### Problem statement
The records are given next. Repeat each one exactly.

### Records provided

| Compound | Symmetry | Functional | Remark | Result |
|---|---|---|---|---|
| Ba2ZrSnO6 | P4/mmm, no. 123 | PBE | - | mean atomic volume 14.9 Å^3/atom |
| In2GaAlN4 | Fmm2, no. 42 | B3LYP | doubtful: it includes the strain energy of another functional's geometry | energy difference ΔE with respect to the I-4 ordered configuration 34.62 meV/atom |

Calculated properties

a mean-field microkinetic model on rev-vdW-DF2 (worse than guessing on published processes) predicts that the Rh(C$_2$H$_4$)$_2$(acac)/O$_2$/H$_2$ ABC-type thermal ALD process for Rh on Rh(111) (doses: 10 Pa for 2 s then 100 Pa for 10 s then 100 Pa for 10 s, with 5 s purges, acac: acetylacetonate) (remark: this model missed its lab check; the model has no sink for the precursor's carbon, so any that stays limits growth; no sign that the precursor is stable; the precursor may go on decomposing, so the real window may end far lower; the film may be impure) has an upper edge of the ALD window within the scanned range of 50 to 400 °C of 400 °C.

Task: estimate the rev-vdW-DF2//r²SCAN+rVV10 result for the etch step (*Ge)SiF3 + F2(g) → *GeF + SiF4(g) (F2 breaking the last Si-Ge back bond; once the site has reacted with 2 F2; Ge in place of three of the site's Si neighbours) on F-terminated Si(100)-(2×1), one F per dimer atom (1.18 nm² surface cell) (remark: not checked against measurements).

### Response
| Compound | Symmetry | Functional | Remark | Result |
|---|---|---|---|---|
| Ba2ZrSnO6 | P4/mmm, no. 123 | PBE | - | mean atomic volume 14.9 Å^3/atom |
| In2GaAlN4 | Fmm2, no. 42 | B3LYP | doubtful: it includes the strain energy of another functional's geometry | energy difference ΔE with respect to the I-4 ordered configuration 34.62 meV/atom |

Calculated properties

a mean-field microkinetic model on rev-vdW-DF2 (worse than guessing on published processes) predicts that the Rh(C$_2$H$_4$)$_2$(acac)/O$_2$/H$_2$ ABC-type thermal ALD process for Rh on Rh(111) (doses: 10 Pa for 2 s then 100 Pa for 10 s then 100 Pa for 10 s, with 5 s purges, acac: acetylacetonate) (remark: this model missed its lab check; the model has no sink for the precursor's carbon, so any that stays limits growth; no sign that the precursor is stable; the precursor may go on decomposing, so the real window may end far lower; the film may be impure) has an upper edge of the ALD window within the scanned range of 50 to 400 °C of 400 °C.

Task: estimate the rev-vdW-DF2//r²SCAN+rVV10 result for the etch step (*Ge)SiF3 + F2(g) → *GeF + SiF4(g) (F2 breaking the last Si-Ge back bond; once the site has reacted with 2 F2; Ge in place of three of the site's Si neighbours) on F-terminated Si(100)-(2×1), one F per dimer atom (1.18 nm² surface cell) (remark: not checked against measurements).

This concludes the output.